Work order
Filter out every line below that lacks "with", and copy the rest.

(Stored items)
Estimates from a network trained on simulations (not first-principles results):

| compound | symmetry | case | theory | remark | acceptor level (-1/0) above E$_{v}$ [eV] |
|---|---|---|---|---|---|
| Dy$_{2}$HfO$_{5}$ | #2 | N$_{O}$ defect | ML-HSE06 hybrid DFT | further charges may be stable; 4f levels left out | 2.07 |
| SrMg$_{3}$Te$_{4}$ | #156 | Li$_{Sr}$ defect | ML-HSE06 hybrid DFT | further charges may be stable | 0.39 |
| tin monoselenide | #62 | Al$_{Sn}$ defect | ML-HSE06 hybrid DFT | further charges may be stable | 0.74 |
| SnSeTe | P3m1 | Fe on Sn's site | ML-HSE06 hybrid DFT | further charges may be stable | 0.34 |
| Ba$_{2}$Ga$_{6}$O$_{11}$ | #58 | K$_{Ba}$ defect | ML-HSE06 hybrid DFT | further charges may be stable | 0.67 |
| BaMo$_{4}$O$_{8}$(AsO$_{4}$)$_{2}$ | #121 | V$_{O}$ defect | ML-r2SCAN with HSE06 band edges | further charges may be stable | 2.71 |
| Hf$_{2}$ON$_{2}$ | #139 | C$_{N}$ defect | ML-HSE06 hybrid DFT | further charges may be stable | 1.04 |
| 6H-perovskite Ba$_{3}$MgSb$_{2}$O$_{9}$ | - | Mn$_{Mg}$ defect | ML-DD-RSH-CAM | further charges may be stable | 5.89 |
| Cu$_{2}$MgGeSe$_{4}$ | #121 | V$_{Cu}$ defect | ML-r2SCAN with HSE06 band edges | further charges may be stable | 0.05 |
| Ba$_{6}$CaZr(BO$_{3}$)$_{6}$ | #148 | V$_{O}$ defect | ML-HSE06 hybrid DFT | further charges may be stable | 5.46 |
| AgTlZnGeSe$_{4}$ | #82 | Cr$_{Zn}$ defect | ML-HSE06 hybrid DFT | further charges may be stable | 1.02 |
| mullite-type Bi$_{2}$Ga$_{4}$O$_{9}$ | - | Fe$_{Ga}$ defect | ML-r2SCAN with HSE06 band edges | further charges may be stable | 3.57 |
| Sr$_{2}$Hf$_{7}$NbSbO$_{21}$ | #163 | V$_{Sb}$ defect | ML-DD-RSH-CAM | further charges may be stable | 2.84 |
| Ac2O2(O2) | C2/m | Cl on O's site | ML-r2SCAN with HSE06 band edges | further charges may be stable | 2.23 |
| Ga$_{6}$Sn$_{3}$Se$_{5}$ | #149 | Sn$_{Se}$ defect | ML-r2SCAN with HSE06 band edges | further charges may be stable | 0.32 |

Answer area
| BaMo$_{4}$O$_{8}$(AsO$_{4}$)$_{2}$ | #121 | V$_{O}$ defect | ML-r2SCAN with HSE06 band edges | further charges may be stable | 2.71 |
| Cu$_{2}$MgGeSe$_{4}$ | #121 | V$_{Cu}$ defect | ML-r2SCAN with HSE06 band edges | further charges may be stable | 0.05 |
| mullite-type Bi$_{2}$Ga$_{4}$O$_{9}$ | - | Fe$_{Ga}$ defect | ML-r2SCAN with HSE06 band edges | further charges may be stable | 3.57 |
| Ac2O2(O2) | C2/m | Cl on O's site | ML-r2SCAN with HSE06 band edges | further charges may be stable | 2.23 |
| Ga$_{6}$Sn$_{3}$Se$_{5}$ | #149 | Sn$_{Se}$ defect | ML-r2SCAN with HSE06 band edges | further charges may be stable | 0.32 |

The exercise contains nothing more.